Print all of the data exactly as written.

• **SUPPLIED DATA**

____________________

ML-DFT (r2SCAN) predicts that Mg4Sc2Au (I4/mmm, no. 139) has a real relative permittivity (n² − k²) at 633 nm of -6.8.
ML-DFT (r2SCAN) gives BiRhSn (Pnma) a real relative permittivity (n² − k²) at 633 nm of 1.7.
ML-DFT (r2SCAN) gives Zn3InGa2Cu3Pd3 (I-42m, no. 121) a real relative permittivity (n² − k²) at 633 nm of -10.7.
ML-DFT (r2SCAN) predicts that Dy3Er3Zn7Cu8Au8 (Fm-3m, no. 225) has a real relative permittivity (n² − k²) at 633 nm of -11.5.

____________________

• **RESULT OF THIS TASK**
ML-DFT (r2SCAN) predicts that Mg4Sc2Au (I4/mmm, no. 139) has a real relative permittivity (n² − k²) at 633 nm of -6.8.
ML-DFT (r2SCAN) gives BiRhSn (Pnma) a real relative permittivity (n² − k²) at 633 nm of 1.7.
ML-DFT (r2SCAN) gives Zn3InGa2Cu3Pd3 (I-42m, no. 121) a real relative permittivity (n² − k²) at 633 nm of -10.7.
ML-DFT (r2SCAN) predicts that Dy3Er3Zn7Cu8Au8 (Fm-3m, no. 225) has a real relative permittivity (n² − k²) at 633 nm of -11.5.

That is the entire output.